PROBLEM DETAILS -
Across these entries, count the lines holding the string "formation"; the number is the whole answer.
[RECORDS SHOWN Boundary: Start]
Surrogate-model predictions for possibly hypothetical materials (not simulated directly)

crystal, symmetry, system, theory, remark, result
Rh2O3(II)-type Al2O3, -, "Cr-on-Al substitution, in the growth that favours it most", ML-r²SCAN with HSE06 band edges, further charges may be stable, formation energy (EF = Eg/2) 0.70 eV
Cu3PSe4, I-42m, "As-on-Se substitution, in the growth that favours it most", ML-r²SCAN with HSE06 band edges, further charges may be stable, formation energy (EF = Eg/2) 0.89 eV
Mg4Nb2O9, P-3c1, "Ti-on-Mg substitution, in the growth that favours it most", ML-r²SCAN with HSE06 band edges, further charges may be stable, formation energy (EF = Eg/2) -1.67 eV
AlCuS2, I-42d, "Pb-on-Al substitution, in the growth that favours it most", ML-r²SCAN with HSE06 band edges, further charges may be stable, formation energy (EF = Eg/2) 1.16 eV
tetragonal Mg2O4Ti, -, "Cl-on-O substitution, in the growth that favours it most", ML-r²SCAN with HSE06 band edges, further charges may be stable, formation energy (EF = Eg/2) -0.17 eV
Bi3Ga2LaS15Ti3, Pnma, "S monovacancy, in the growth that favours it most", ML-r²SCAN+rVV10 with HSE06 band edges, further charges may be stable, formation energy (EF = Eg/2) 0.26 eV
MoO33Ta12, C2, interstitial Au atom, "an ML model of the study of a defect (r²SCAN, against HSE06's band edges)", further charges may be stable, defect formation enthalpy at mid-gap EF under the growth conditions most favourable to the defect 1.20 eV
La2MnS6Zr, P2_1/c, "Br-on-S substitution, in the growth that favours it most", ML-r²SCAN with HSE06 band edges, further charges may be stable, formation energy (EF = Eg/2) 0.13 eV
Ba6Ca2MgMo3O18, R3m, "Mg vacancy, in the growth that favours it most", ML-r²SCAN with HSE06 band edges, further charges may be stable, formation energy (EF = Eg/2) 1.80 eV
SrSeO3, P21/m, "N on O's site, in the growth that favours it most", ML-r²SCAN with HSE06 band edges, further charges may be stable, formation energy (EF = Eg/2) 3.35 eV
O4PtZn2, P1, "Zn monovacancy, in the growth that favours it most", ML-r²SCAN with HSE06 band edges, further charges may be stable, formation energy (EF = Eg/2) 1.70 eV
AgIn5S8, F-43m, "Zn on In's site, in the growth that favours it most", ML-r²SCAN with HSE06 band edges, further charges may be stable, formation energy (EF = Eg/2) 0.89 eV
[RECORDS SHOWN Boundary: End]
YOUR RESPONSE -
12